▶ Task instructions: Search the entries below for the line containing "Ag2BeSnTe4 (I-4), relaxed"; from there to the end, return every line exactly and add nothing.

▶ Task input:
Segment Open
Relaxed crystal structures

ThRhSb (F-43m), relaxed in HSE06:
{"group": "F-43m", "cell": {"a": 6.67}, "sites": [["Th", "4a", 0, 0, 0], ["Rh", "4c", 0.25, 0.25, 0.25], ["Sb", "4b", 0.5, 0.5, 0.5]]}

HfRhSb (F-43m), relaxed in HSE06:
{"group": "F-43m", "cell": {"a": 6.248}, "sites": [["Hf", "4a", 0, 0, 0], ["Rh", "4c", 0.25, 0.25, 0.25], ["Sb", "4b", 0.5, 0.5, 0.5]]}

Ag2BeSnTe4 (I-42m), relaxed in HSE06:
{"group": "I-42m", "cell": {"a": 6.062, "c": 13.186}, "sites": [["Ag", "4d", 0, 0.5, 0.25], ["Be", "2a", 0, 0, 0], ["Sn", "2b", 0, 0, 0.5], ["Te", "8i", 0.2272, 0.2272, 0.1163]]}

Ag2BeSnTe4 (I-4), relaxed in HSE06:
{"group": "I-4", "cell": {"a": 6.35, "c": 12.018}, "sites": [["Ag", "2a", 0, 0, 0], ["Ag", "2c", 0, 0.5, 0.25], ["Sn", "2b", 0, 0, 0.5], ["Be", "2d", 0, 0.5, 0.75], ["Te", "8g", 0.2281, 0.2747, 0.8634]]}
Segment Closed
▶ Result:
Ag2BeSnTe4 (I-4), relaxed in HSE06:
{"group": "I-4", "cell": {"a": 6.35, "c": 12.018}, "sites": [["Ag", "2a", 0, 0, 0], ["Ag", "2c", 0, 0.5, 0.25], ["Sn", "2b", 0, 0, 0.5], ["Be", "2d", 0, 0.5, 0.75], ["Te", "8g", 0.2281, 0.2747, 0.8634]]}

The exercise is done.